## ASSIGNED TASK
Which of the lines below include the word "edges"? Pull each one out.

## EXTRACTED ENTRIES

* * *

Output of a DFT surrogate for known or invented materials (not simulated directly)

Calculations on Ca<sub>2</sub>TiIr<sub>4</sub>Si<sub>3</sub> (space group P-4m2, No. 115) with ML-DFT (r2SCAN) yield a ΔE<sub>f</sub> of -1.0 eV atom⁻¹.

Calculations on a-Hf<sub>29.2</sub>Al<sub>10.8</sub>O<sub>30.6</sub>N<sub>29.4</sub> with ML-r2SCAN with HSE06's shift (remark: a learned potential made the glass; this method failed a lab check) yield an estimated optical band gap (Tauc) of 3.4 eV.

Calculations on an aluminum self-interstitial in GaAl<sub>2</sub>N<sub>3</sub> (space group Cm, No. 8) (in the growth environment that most promotes this defect) with ML-r2SCAN with HSE06 band edges (remark: further charges may be stable) yield a formation energy (E<sub>F</sub> = E<sub>g</sub>/2) of 6.9 eV.

With ML-r2SCAN+rVV10, we obtain for rhombohedral ZnPdF<sub>6</sub>(01-12) grown on cubic calcium oxide (100) (remark: this method failed a lab check) an ideal work of separation (W<sub>sep</sub>) of 0.7 J m⁻².

With ML-r2SCAN+rVV10 with HSE06 band edges, we obtain for a hexagonal molybdenum phosphide (10-11) contact to orthorhombic BaCu<sub>2</sub>Se<sub>2</sub>(100) (remark: this method failed a lab check) an n-type SBH of 0.9 eV.

With an ML model of a learned potential, we obtain for amorphous yttrium silicon lanthanum oxide (Y<sub>0.63</sub>Si<sub>0.33</sub>La<sub>0.04</sub>O<sub>1.665</sub>) a density (d) of 4.5 g cm⁻³.

Calculations on Sc<sub>3</sub>Mg<sub>2</sub>Tc (space group Cmmm, No. 65) with ML-DFT (r2SCAN) yield a ΔE<sub>f</sub> of -0.1 eV atom⁻¹.

Calculations on the (100) surface of PrNiIrAs2 (space group P4/nmm) with ML-DFT (r2SCAN) yield a workfunction of 4.1 eV.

Estimates, from a fitted model

# ML-estimated bandgap [eV]
Ba0.99Sr0.01TiS3 = 0.30
Cu2KI3 = 3.5
LiSb3PbO6 = 2.8
BiCo2KO5 = 1.1
LaOCl0.3Br0.7 = 5.4
Na5Gd(WO4)4 = 4.1
Mo2CsO6 = 2.2
Nb3RbSe2O12 = 3.5
TiY3O6 = 2.0
Ag3Sb0.04As0.96S3 = 2.1
KSe4In2Cu = 1.4
BeSiP2 = 2.0
Ba0.85Ca0.15O = 4.2
CaMn2P0.95C0.05N = 0.61
cubic ZnSc2S2.55Se1.45 (space group Fd-3m, #227) = 1.8
TiLi2Ge2O7 = 4.3
KGeAs = 0.9
Na6Mn3In2Si3P10 = 1.5
TmP0.06V0.94O4 = 3.7
Cd1.4Zn0.6Os2O7 = 0.21
In2Li2SiO6 = 4.6
Si3H9N0.97O0.03 = 5.7
rhombohedral CsGdS0.1Se1.9 (space group R-3m, #166) = 3.0
K2VAgSe0.8S3.2 = 1.8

monolayer BiOI on In(101) was studied in ML-r2SCAN+rVV10 with HSE06 band edges (remark: this method failed a lab check), where its electron barrier equals -0.44 eV.

Within ML-HSE06 with spin–orbit coupling, the Al$_{0.25}$In$_{0.75}$As/Hg$_{0.4375}$Mg$_{0.5625}$S$_{0.8125}$Se$_{0.1875}$ heterojunction (substrate: Hg$_{0.3125}$Cd$_{0.6875}$S(001)) (remark: this method failed a lab check) is found to have a hole barrier from the first layer into the second of 1.23 eV.

Within ML-r2SCAN, quasi-harmonic to first order, MnTi$_7$C$_8$ (No. 25) is found to have a mean linear thermal expansion at 300 K by r2SCAN of 6.2 10⁻⁶/K.

Within ML-r2SCAN+rVV10, a R-3m RbDyO$_2$(0001)/F-43m SiC(110) stack (remark: this method failed a lab check) is found to have a work of separation of 0.46 J/m².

{"compound": "Ir2CrMg", "space_group": "P4/mmm", "method": "ML-r2SCAN meta-GGA", "formation energy from the elements [eV/atom]": -0.32}
{"compound": "Zn3W", "space_group": "Pm-3m", "method": "ML-GGA-PBEsol", "formation energy from the elements [eV/atom]": 0.07}
{"compound": "La6Al10Si4Ag3Ir2", "space_group": "P-62m", "method": "ML-r2SCAN meta-GGA", "formation energy from the elements [eV/atom]": -0.68}
{"compound": "CdCu2GeTe4", "space_group": "Pc", "method": "ML-HSE06 hybrid DFT", "formation energy from the elements [eV/atom]": -0.27}
{"compound": "MnCrCa2Si2O10", "space_group": "P-1", "method": "ML-HSE06 hybrid DFT", "formation energy from the elements [eV/atom]": -2.70}
{"compound": "AlZnMn2Fe2Hf2", "space_group": "P-4m2", "method": "ML-r2SCAN meta-GGA", "formation energy from the elements [eV/atom]": -0.14}
{"compound": "Ag3Zn3Sc4", "space_group": "P63/mmc", "method": "ML-r2SCAN meta-GGA", "formation energy from the elements [eV/atom]": -0.26}
{"compound": "SnPt5Y12", "space_group": "P6/mmm", "method": "ML-r2SCAN meta-GGA", "formation energy from the elements [eV/atom]": -0.91}
{"compound": "TaTi2N3", "space_group": "C2/m", "method": "ML-r2SCAN meta-GGA", "formation energy from the elements [eV/atom]": -1.68}
{"compound": "Ca4Ge8Pd3Pt2Rh3", "space_group": "P4/mmm", "method": "ML-r2SCAN meta-GGA", "formation energy from the elements [eV/atom]": -0.77}
{"compound": "Y2LaP3", "space_group": "P63/mcm", "method": "ML-r2SCAN+rVV10", "formation energy from the elements [eV/atom]": -1.81}
{"compound": "Co2Mn2C2O7F5", "space_group": "R3", "method": "ML-r2SCAN+U", "formation energy from the elements [eV/atom]": -1.98}
{"compound": "Ta2Rb4S11", "space_group": "Pca21", "method": "ML-r2SCAN+rVV10", "formation energy from the elements [eV/atom]": -1.09}
{"compound": "CoMn3Si4", "space_group": "P21/c", "method": "ML-r2SCAN meta-GGA", "formation energy from the elements [eV/atom]": -0.31}
{"compound": "Am3Nd2Li15S15", "space_group": "P3m1", "method": "ML-r2SCAN meta-GGA", "formation energy from the elements [eV/atom]": -1.74}
{"compound": "Ca7CoGe12O32", "space_group": "Cm", "method": "ML-HSE06 hybrid DFT", "formation energy from the elements [eV/atom]": -2.15}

* * *

## RESULT
Calculations on an aluminum self-interstitial in GaAl<sub>2</sub>N<sub>3</sub> (space group Cm, No. 8) (in the growth environment that most promotes this defect) with ML-r2SCAN with HSE06 band edges (remark: further charges may be stable) yield a formation energy (E<sub>F</sub> = E<sub>g</sub>/2) of 6.9 eV.
With ML-r2SCAN+rVV10 with HSE06 band edges, we obtain for a hexagonal molybdenum phosphide (10-11) contact to orthorhombic BaCu<sub>2</sub>Se<sub>2</sub>(100) (remark: this method failed a lab check) an n-type SBH of 0.9 eV.
monolayer BiOI on In(101) was studied in ML-r2SCAN+rVV10 with HSE06 band edges (remark: this method failed a lab check), where its electron barrier equals -0.44 eV.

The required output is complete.